Problem statement: In the listing below, the lines starting with the line with "Simulation summary" and going on through the line with "Compound; Space group;" are to be reproduced exactly, and only those.

╭──

DFT results

According to hybrid DFT (HSE06), interstitial hydrogen near the interface between Al2O3 and Si(001) (1.5 Å into the amorphous Al2O3 from interface 2, the lower (001) face of Si against Al2O3, bonded to 1 O at charge +1, bonded to 1 Si at charge -1) (remark: one site in one model; shallow levels aren't counted; its depth differs with its charge) has a stable charge with the Fermi level at the VBM of Si of 1 e and a stable charge with the Fermi level at the CBM of Si of -1 e. At the DD-PBE0 on r2SCAN geometries level, K interstitial in a-La2Si2O7 (charge +1, Fermi level at mid-gap, mean over cells' lowest sites) (remark: not checked against measurements; a learned potential made the glass) shows a solution energy (against a free K atom) of -2.45 eV. According to r2SCAN ΔSCF, a Zn atom (with a share of the trapped electrons; neighbours O at 1.99, 2.02 and 2.03 Å; nearest metal In at 2.55 Å; 5.51 Å from the defect) at interstitial H (charge -1; as a hydroxyl; nearest metals Zn at 2.5 Å, Ga at 2.6 Å, Ga at 2.6 Å, Zn at 2.7 Å and In at 3.0 Å) in InGaZnO4 with an amorphous structure (remark: not checked against measurements; a learned potential made the glass; it may ionize in a larger cell; metals trap two of the electrons, and in HSE06 such forms are almost never as stable as charge +1; includes a lasting rearrangement of the glass; without the cell's charged background, about 0.2 eV higher per unit of positive charge) has a core-level Zn 2p binding-energy shift (relative to its element's mean in the defect-free film) of -0.05 eV. According to DFT-PBEsol, wurtzite AlN with 25% Sr and 25% Ti on the cation sublattice (stress-free, one quasi-random Al24Sr12Ti12N48 cell) (remark: the same calculation in r2SCAN+rVV10 missed its lab check) has an electromechanical coupling kt² of 10.2 %. According to DFT (r2SCAN), SrAu3In3 in Pmmn (r2SCAN structure, axes a < b < c) has a ballistic conductance per area (across the (111) plane) of 0.447 ×10¹⁵ S/m². According to DFT (r2SCAN), L12 Al3Lu(111) with a flat, clean surface (120 Å² surface cell) has a relaxation of the top interlayer spacing (negative if it contracts) of 2.1 %. According to r2SCAN+rVV10, an O atom (bonded to Mo, and to Hf of the surface) of intact adsorbed MoO2Cl2 on monoclinic HfO2(-111) fluorinated to 18.3 F atoms/nm² (coverage 0.76 per nm²) (remark: the surface is metastable, as it has a lower form; a bond of the surface opens) has a bond length O-Mo of 1.75 Å, a bond length O-Hf (to the surface) of 2.18 Å and a height above the adsorbate-free surface's top heavy atom of 0.0 Å. According to DFT-PBEsol, randomly distributed substitutional Y on Al sites in YAl2 in Fd-3m (5.9 per 100 lattice sites, or 9% of the Al sites) has a density of 4.07 g/cm³ and a volume change from the perfect crystal with as many sites (uncertain by 0.5 points or more) of 5.3 %. According to HSE06 + Boltzmann transport with a constant mean free path, Ru2CsAs2 in I4/mmm (r2SCAN structure) (remark: not checked against measurements) has a transverse orbital magnetoresistance Δρ/ρ (averaged over three axes, with field times mean free path at 100 T nm) of 1.4 %, a transverse orbital magnetoresistance Δρ/ρ (averaged over three axes, with field times mean free path at 1000 T nm) of 27 %, a longitudinal orbital magnetoresistance Δρ/ρ (averaged over three axes, with field times mean free path at 100 T nm) of 0.15 % and a longitudinal orbital magnetoresistance Δρ/ρ (averaged over three axes, with field times mean free path at 1000 T nm) of 2.2 %. At the r2SCAN-D4//ωB97X-D3(BJ) level, the gas-phase dissociative ionization e⁻ + GaMeF → GaF + CH3⁺ + 2 e⁻ (remark: not checked against measurements) shows a thermochemical threshold energy at 0 K of 10.90 eV. At the PBEsol ΔSCF on r2SCAN+rVV10 geometries level, a surface O atom (bonded to H and Si, and to B of the adsorbate; donating an H bond to O; 0.1 Å below the adsorbate-free surface's top heavy atom) beside intact adsorbed BF3 on (2×1)-reconstructed Si(100) surface with one Si–OH and one Si–H per dimer, all Si–OH on the same side of the row (coverage 0.85 per nm²) (remark: its lab check passed, but had no case like this) shows a core-level O 1s binding energy (from the vacuum level of the adsorbate-free surface, calibrated to one measured line) of 538.14 eV. At the hybrid DFT (HSE06) level, an O vacancy with added H near the interface of amorphous Al2O3 on amorphous In3GaZn2O8 (5.2 Å into the amorphous Al2O3 from interface 1) (remark: one site in one model; the passivant doesn't stay bonded at the defect) shows a net spin moment (charge state +3) of 0.00 μB, a length of the H atom's shortest bond, to O (charge state +3) of 0.969 Å and an intrinsic atomic orbital (IAO) charge of the H atom (charge state +3) of 0.40 e. At the PBEsol (partly with r2SCAN force constants) + T-matrix and Boltzmann transport level, Na on Al's site in alpha-Al2O3 in R-3c (charge -2, no free-carrier scattering, 1e20 defects/cm³) (remark: the same calculation in r2SCAN missed its lab check on dopants that give free carriers; the defect's scattering is probably a little low) shows a mean phonon-defect scattering rate (2 THz) of 0.42 ns⁻¹, a mean phonon-defect scattering rate (3 THz) of 2.2 ns⁻¹, a mean phonon-defect scattering rate (4 THz) of 7.7 ns⁻¹, a mean phonon-defect scattering rate (6 THz) of 78 ns⁻¹, a mean phonon-defect scattering rate (8 THz) of 110 ns⁻¹ and a mean phonon-defect scattering rate (12 THz) of 150 ns⁻¹. At the r2SCAN+rVV10 level, tetragonal (P42/nmc) HfO2 with Sc on 6.25% of the cation sites and compensating vacancies on 1.56% of the O sites (clamped to the polar phase's (111) plane at +1% biaxial strain, in its own lowest orientation, one quasi-random Hf30Sc2O63 cell) (remark: the tetragonal cell is distorted, and is tetragonal only on average) shows a mean Bader charge of Sc of 2.11 e, a mean Bader charge of Hf of 2.73 e and a mean Bader charge of O of -1.37 e. At the rev-vdW-DF2 level, H adatom on a bare Cu(100) slab (coverage 0.99 per nm²) (remark: the same calculation in r2SCAN+rVV10 missed its lab check) shows an adsorption energy (negative if bound) of -2.56 eV and an adsorption energy (against half a free H2 molecule) of -0.13 eV. At the PBEsol ΔSCF on r2SCAN+rVV10 geometries level, a surface O atom (bonded to 2 Zr, and to Si of the adsorbate; 0.1 Å above the adsorbate-free surface's top heavy atom) beside reacted SiF4 (split into F3Si (on O and Zr) and F (on Zr)) on bare monoclinic ZrO2(-111) (coverage 0.75 per nm²) (remark: its lab check passed, but had no case like this; other products may be lower) shows a core-level O 1s binding energy (from the vacuum level of the adsorbate-free surface, calibrated to one measured line) of 537.07 eV and a core-level O 1s binding-energy shift (relative to the substrate's own line) of 1.74 eV. According to DFT-PBEsol, randomly distributed substitutional Ru on Ta sites in TaC in Fm-3m (2.9 per 100 lattice sites, or 6% of the Ta sites) has a density of states at the Fermi level of 0.30 states/(eV atom). At the RPBE//r2SCAN+rVV10 level, HfI4 adsorbed on bare C54-phase TiSi2(001) (1.57 nm² cell) (remark: not checked against measurements; the slab has a lower form) shows a molecular adsorption energy (negative if bound) of -2.61 eV. According to ωB97M-V/SMD//B3LYP-D4 with 12 explicit outer waters, the aqueous ligand exchange [Sc(H2O)7]³⁺ + SO4²⁻ → [Sc(SO4)(H2O)5]⁺ + 2 H2O (ligand, in any protonation state: sulfate) (remark: this method missed its lab check; the method's mean absolute error on like measurements is 1.8 log units) has a log10 of the binding constant at 25 °C of 6.6 and a standard Gibbs energy of reaction at 25 °C of -37.6 kJ/mol. According to HSE06 ΔSCF, a Si atom (bonded to 4 N at 1.67 to 1.86 Å; 1.7 Å from the defect's centre; 1.5 Å into the amorphous Si3N4 from the interface) at an N dangling bond (backed by two Si) (charge 0; spin moment 1 μB; 0.8 Å into the amorphous Si3N4 from the interface) in a stack of Si3N4 on Si(111) (remark: atoms' shifts narrowly missed their lab check; one small model of the interface; the mean of any spin-split line; not converged with the cell's size; includes a move of the unpaired electrons, which photoemission may not show; the frozen core made Si's shifts 12% too large in test molecules; includes this model's interface dipole) has a core-level Si 2p binding-energy shift (relative to the mean line inside the Si without the defect) of 2.03 eV. At the LAK on r2SCAN geometries level, the O atom (of those within 4 Å) whose 1s level changes most at an O vacancy holding one H (charge -1; with two electrons trapped on metals) in amorphous indium-zinc oxide (1:2 In:Zn) (remark: such values missed their lab check; a learned potential made the glass; most sites may ionize in a larger cell; most sites are probably less stable than at charge +1) shows a size of the quadrupole coupling C_Q of ¹⁷O (mean over 4 sites) of 2.86 MHz, a size of the quadrupole coupling C_Q of ¹⁷O (lowest of 4 sites) of 1.38 MHz, a size of the quadrupole coupling C_Q of ¹⁷O (highest of 4 sites) of 4.64 MHz and a scatter (1σ) of the size of the quadrupole coupling C_Q of ¹⁷O (over 4 sites) of 1.36 MHz. At the RPBE//rev-vdW-DF2 level, atomic Co adsorbed on Co/Si-terminated CoSi(100) precovered with 12.8 Si per nm² (1.56 nm² cell) (remark: the same calculation in rev-vdW-DF2 missed its lab check on clean surfaces; the surface itself rearranges; the layer rearranges into a higher form than its reference, and a lower one may exist) shows a formation energy (against Co(s)) of -0.32 eV. At the DD-PBE0 on r2SCAN+rVV10 geometries level, rutile TiO2 with 1 Ga for Ti and 1 Ta for Ti in 16 formula units (lowest arrangement found, stress-free, space group Fmmm) (remark: not checked against measurements) shows a calculated band gap of 3.10 eV. At the DFT (r2SCAN) level, interstitial Cl diffusion in monoclinic Ga2O3 (path: the lowest for long-range travel along one line, charge +1) (remark: a rival form or path lies close; not checked against measurements) shows a migration barrier at a hydrostatic volume change of -1.5% of 0.243 eV, a migration barrier at a hydrostatic volume change of +1.5% of 0.312 eV, a migration barrier at +2% biaxial strain in the (001) plane of 0.289 eV, a migration barrier at -1% strain under uniaxial stress along [100] of 0.348 eV and a migration barrier at +1% strain under uniaxial stress along [100] of 0.210 eV. According to HSE06 ΔSCF on r2SCAN+rVV10 geometries, a C atom (in C4H10AlO; bonded to 3 H and Al) of reacted AlMe2(OiPr) (split into C4H10AlO (on O) and CH3 (on Si)) on amorphous SiO2 with 4.1 OH groups/nm² (coverage 0.69 per nm²) (remark: not checked against measurements; one small patch, and a learned potential made the glass; the surface is metastable, as it has a lower form; other products may be lower) has a core-level C 1s binding-energy shift (relative to C bonded to 3 H and Al in gaseous AlMe2(OiPr)) of 0.03 eV. According to harmonic transition-state theory on RPBE//rev-vdW-DF2, the dissociation of adsorbed CCHCHCHCHC into adsorbed CCHCHCCHC and H on Rh(111) has a log10 of the forward rate constant in s⁻¹ (200 °C) of 6.7, a log10 of the forward rate constant in s⁻¹ (300 °C) of 8.0, a log10 of the forward rate constant in s⁻¹ (400 °C) of 8.9 and a log10 of the backward rate constant in s⁻¹ (300 °C, per site at unit coverages) of 9.0. At the ωB97M(2)//PBE0-D3(BJ) level, the gas-phase reaction ReO3Me → ReO3 + Me shows a bond dissociation enthalpy at 298 K of 341.1 kJ/mol. At the transition-state theory on ωB97M-V//r2SCAN+rVV10 level, the reaction SiH2(g) + H* → SiH3* (insertion in a surface bond) at a surface Si atom on H-covered (11-20) surface of 4H-SiC (1.07 nm² cell) (remark: not checked against measurements; a structure isn't fully relaxed) shows a log10 of the rate of crossing the barrier in s⁻¹ (from the gas at 1 Torr, per free site, 1100 °C) of 4.7, a log10 of the rate of crossing the barrier in s⁻¹ (from the gas at 1 Torr, per free site, 1350 °C) of 4.4 and a log10 of the rate of crossing the barrier in s⁻¹ (from the gas at 1 Torr, per free site, 1600 °C) of 4.3. According to ωB97M(2)//PBE0-D3(BJ), the gas-phase reaction Pt(MeCp)2 → Pt(MeCp) + MeCp (remark: not checked against measurements) has a bond dissociation enthalpy at 298 K of 363.1 kJ/mol. According to ωB97M-V//ωB97X-D3(BJ), the gas-phase dissociative electron attachment e⁻ + SbEtCl2 → SbCl2 + C2H5⁻ (remark: not checked against measurements) has a thermochemical threshold energy at 0 K of 2.64 eV. At the harmonic transition-state theory on RPBE//rev-vdW-DF2 level, the splitting of an adsorbed H2 molecule into 2 H adatoms on Ru(10-11) (remark: it probably has a faster way to split) shows a log10 of the forward rate constant in s⁻¹ (200 °C) of 13.0, a log10 of the forward rate constant in s⁻¹ (300 °C) of 13.0, a log10 of the forward rate constant in s⁻¹ (400 °C) of 13.0, a log10 of the backward rate constant in s⁻¹ (300 °C, per site at unit coverages) of 7.2 and a log10 of the reaction probability per collision from the gas (300 °C) of 0.0. According to r2SCAN + a Boltzmann size-effect model, A15 Mo3Si in Pm-3n ((111) top surface, current along [10-1], single crystal with fully diffuse surfaces) (remark: not checked against measurements; its bulk resistivity comes from a calculation that missed its lab check) has a square-wire resistivity at 295 K (5 nm wide) of 30.8 μΩ cm, a square-wire resistivity at 295 K (10 nm wide) of 21.7 μΩ cm and a square-wire resistivity at 295 K (20 nm wide) of 17.2 μΩ cm.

Simulation summary

Compound; Space group; System; Functional; Remark; Mean inverse phonon lifetime at 2 THz from defect-induced force-constant changes alone [ns⁻¹]; Mean inverse phonon lifetime at 3 THz from defect-induced force-constant changes alone [ns⁻¹]; Mean inverse phonon lifetime at 4 THz from defect-induced force-constant changes alone [ns⁻¹]; Mean inverse phonon lifetime at 6 THz from defect-induced force-constant changes alone [ns⁻¹]; Mean inverse phonon lifetime at 8 THz from defect-induced force-constant changes alone [ns⁻¹]; Mean inverse phonon lifetime at 12 THz from defect-induced force-constant changes alone [ns⁻¹]
4H-SiC; P63mc; point defect Nb_C, 4H crystal with 1E20 cm-3 defects of charge +2 and spin 2S = 1, Nb sitting off the k-type C lattice site, carrier-phonon scattering omitted; PBEsol (partly with r2SCAN force constants) + T-matrix and Boltzmann transport; "the same calculation in r2SCAN missed its lab check on dopants that give free carriers; the defect's scattering is probably a little low; leaves out scattering by the defect's spin or reorientation; from a small supercell, whose images affect the defect strongly"; 0.41; 2.2; 8.0; 130; 200; 220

╰──

Finished exercise:
Simulation summary

Compound; Space group; System; Functional; Remark; Mean inverse phonon lifetime at 2 THz from defect-induced force-constant changes alone [ns⁻¹]; Mean inverse phonon lifetime at 3 THz from defect-induced force-constant changes alone [ns⁻¹]; Mean inverse phonon lifetime at 4 THz from defect-induced force-constant changes alone [ns⁻¹]; Mean inverse phonon lifetime at 6 THz from defect-induced force-constant changes alone [ns⁻¹]; Mean inverse phonon lifetime at 8 THz from defect-induced force-constant changes alone [ns⁻¹]; Mean inverse phonon lifetime at 12 THz from defect-induced force-constant changes alone [ns⁻¹]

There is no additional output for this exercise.